DESCRIPTION OF THE TASK:
Once you reach the line containing "rhombohedral AlCo2Fe2 (R-3m)", reproduce it and every later line exactly, through the end of the data.

SUPPLIED MATERIAL:
•••

LaInAl (Immm) by r²SCAN => interband ε2 at 0.5 eV 13, interband ε2 at 0.75 eV 9.8, interband ε2 at 1 eV 14, interband ε2 at 1.25 eV 22, interband ε2 at 1.5 eV 24, interband ε2 at 2 eV 15
tetragonal CuRhSb2Sr (P4/nmm) by r²SCAN => interband ε2 at 3 eV 11, interband ε2 at 5 eV 8.8
rhombohedral Al2CaPd4Zn (R-3m) by r²SCAN => interband ε2 at 0.5 eV 86, interband ε2 at 0.75 eV 45, interband ε2 at 1 eV 17, interband ε2 at 1.25 eV 13, interband ε2 at 1.5 eV 11, interband ε2 at 2 eV 11
tetragonal Mg2Rh3W (P4/mmm) by r²SCAN => interband ε2 at 0.5 eV 42, interband ε2 at 0.75 eV 29, interband ε2 at 1 eV 29, interband ε2 at 1.25 eV 34, interband ε2 at 1.5 eV 31, interband ε2 at 2 eV 21
cubic Mg2PdZr (F-43m) by r²SCAN => interband ε2 at 0.5 eV 35, interband ε2 at 0.75 eV 30, interband ε2 at 1 eV 29, interband ε2 at 1.25 eV 40, interband ε2 at 1.5 eV 34, interband ε2 at 2 eV 30
Heusler Ni2ZrGa (Fm-3m) by r²SCAN => interband ε2 at 0.5 eV 44, interband ε2 at 0.75 eV 47, interband ε2 at 1 eV 24, interband ε2 at 1.25 eV 13, interband ε2 at 1.5 eV 11, interband ε2 at 2 eV 19
tetragonal Au2GeLaZn (I-4m2) by r²SCAN => interband ε2 at 0.5 eV 35, interband ε2 at 0.75 eV 35, interband ε2 at 1 eV 32, interband ε2 at 1.25 eV 34, interband ε2 at 1.5 eV 28, interband ε2 at 2 eV 21
cubic Ga12La4Ni (Im-3m) by r²SCAN => interband ε2 at 0.5 eV 98, interband ε2 at 0.75 eV 63, interband ε2 at 1 eV 54, interband ε2 at 1.25 eV 45, interband ε2 at 1.5 eV 44, interband ε2 at 2 eV 30
Hf6Si2P (P-62m) by r²SCAN => interband ε2 at 0.5 eV 51, interband ε2 at 0.75 eV 38, interband ε2 at 1 eV 30, interband ε2 at 1.25 eV 31, interband ε2 at 1.5 eV 32, interband ε2 at 2 eV 31
Mo4BeB3 (Pmm2) by r²SCAN => interband ε2 at 3 eV 15, interband ε2 at 5 eV 17
trigonal C2HfTa3 (P-3m1) by r²SCAN => interband ε2 at 0.5 eV 47, interband ε2 at 0.75 eV 31, interband ε2 at 1 eV 22, interband ε2 at 1.25 eV 22, interband ε2 at 1.5 eV 21, interband ε2 at 2 eV 19
tetragonal Co3Fe (P4/mmm) by r²SCAN => interband ε2 at 0.5 eV 45, interband ε2 at 0.75 eV 38, interband ε2 at 1 eV 29, interband ε2 at 1.25 eV 24, interband ε2 at 1.5 eV 22, interband ε2 at 2 eV 22
monoclinic Ca2GeSi2 (C2/m) by r²SCAN => interband ε2 at 0.5 eV 37, interband ε2 at 0.75 eV 20, interband ε2 at 1 eV 19, interband ε2 at 1.25 eV 20, interband ε2 at 1.5 eV 16, interband ε2 at 2 eV 12
rhombohedral InNa2Pd3 (R-3m) by r²SCAN => interband ε2 at 0.5 eV 22, interband ε2 at 0.75 eV 21, interband ε2 at 1 eV 20, interband ε2 at 1.25 eV 26, interband ε2 at 1.5 eV 23, interband ε2 at 2 eV 14
monoclinic Te4TiZr (P2/m) by r²SCAN+rVV10 => interband ε2 at 3 eV 9.8, interband ε2 at 5 eV 7.2
rhombohedral AlCo2Fe2 (R-3m) by r²SCAN => interband ε2 at 3 eV 15, interband ε2 at 5 eV 6.2
tetragonal AlCuIn (P4/nmm) by r²SCAN => interband ε2 at 3 eV 13, interband ε2 at 5 eV 4.3
orthorhombic Hf3Ni5 (Cmcm) by r²SCAN => interband ε2 at 3 eV 14, interband ε2 at 5 eV 8.7
cubic FeRhRuTi (F-43m) by r²SCAN => interband ε2 at 0.5 eV 42, interband ε2 at 0.75 eV 41, interband ε2 at 1 eV 38, interband ε2 at 1.25 eV 31, interband ε2 at 1.5 eV 29, interband ε2 at 2 eV 37
tetragonal AsPd8Sn2 (P4/mmm) by r²SCAN => interband ε2 at 3 eV 10, interband ε2 at 5 eV 6.2
SrAg4Al6 (P-6m2) by r²SCAN => interband ε2 at 0.5 eV 124, interband ε2 at 0.75 eV 66, interband ε2 at 1 eV 54, interband ε2 at 1.25 eV 37, interband ε2 at 1.5 eV 34, interband ε2 at 2 eV 22
cubic Ba2MgO6Pt (Fm-3m) by r²SCAN => interband ε2 at 3 eV 0.29, interband ε2 at 5 eV 3.4
Ti3Fe2Ga (P4/mmm) by r²SCAN => interband ε2 at 0.5 eV 55, interband ε2 at 0.75 eV 43, interband ε2 at 1 eV 27, interband ε2 at 1.25 eV 27, interband ε2 at 1.5 eV 30, interband ε2 at 2 eV 24
orthorhombic Ir2Ni2Ru (Immm) by r²SCAN => interband ε2 at 0.5 eV 169, interband ε2 at 0.75 eV 104, interband ε2 at 1 eV 81, interband ε2 at 1.25 eV 73, interband ε2 at 1.5 eV 62, interband ε2 at 2 eV 37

•••

OUTPUT FOR THIS TASK:
rhombohedral AlCo2Fe2 (R-3m) by r²SCAN => interband ε2 at 3 eV 15, interband ε2 at 5 eV 6.2
tetragonal AlCuIn (P4/nmm) by r²SCAN => interband ε2 at 3 eV 13, interband ε2 at 5 eV 4.3
orthorhombic Hf3Ni5 (Cmcm) by r²SCAN => interband ε2 at 3 eV 14, interband ε2 at 5 eV 8.7
cubic FeRhRuTi (F-43m) by r²SCAN => interband ε2 at 0.5 eV 42, interband ε2 at 0.75 eV 41, interband ε2 at 1 eV 38, interband ε2 at 1.25 eV 31, interband ε2 at 1.5 eV 29, interband ε2 at 2 eV 37
tetragonal AsPd8Sn2 (P4/mmm) by r²SCAN => interband ε2 at 3 eV 10, interband ε2 at 5 eV 6.2
SrAg4Al6 (P-6m2) by r²SCAN => interband ε2 at 0.5 eV 124, interband ε2 at 0.75 eV 66, interband ε2 at 1 eV 54, interband ε2 at 1.25 eV 37, interband ε2 at 1.5 eV 34, interband ε2 at 2 eV 22
cubic Ba2MgO6Pt (Fm-3m) by r²SCAN => interband ε2 at 3 eV 0.29, interband ε2 at 5 eV 3.4
Ti3Fe2Ga (P4/mmm) by r²SCAN => interband ε2 at 0.5 eV 55, interband ε2 at 0.75 eV 43, interband ε2 at 1 eV 27, interband ε2 at 1.25 eV 27, interband ε2 at 1.5 eV 30, interband ε2 at 2 eV 24
orthorhombic Ir2Ni2Ru (Immm) by r²SCAN => interband ε2 at 0.5 eV 169, interband ε2 at 0.75 eV 104, interband ε2 at 1 eV 81, interband ε2 at 1.25 eV 73, interband ε2 at 1.5 eV 62, interband ε2 at 2 eV 37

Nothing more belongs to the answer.